§ Task
Return every line of the listing exactly as written.

§ Stored data
formula & theory & remark & ε$_s$ \\
\hline
amorphous W44Zr42Si9Al5 oxynitride with 34% N & ML-r²SCAN & a learned potential made the glass & 19.0 \\
Ta–Se–S glass (6 at.% Ta, 69 at.% Se and 25 at.% S) & ML-r²SCAN & a learned potential made the glass & 7.9 \\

§ Problem solution
formula & theory & remark & ε$_s$ \\
\hline
amorphous W44Zr42Si9Al5 oxynitride with 34% N & ML-r²SCAN & a learned potential made the glass & 19.0 \\
Ta–Se–S glass (6 at.% Ta, 69 at.% Se and 25 at.% S) & ML-r²SCAN & a learned potential made the glass & 7.9 \\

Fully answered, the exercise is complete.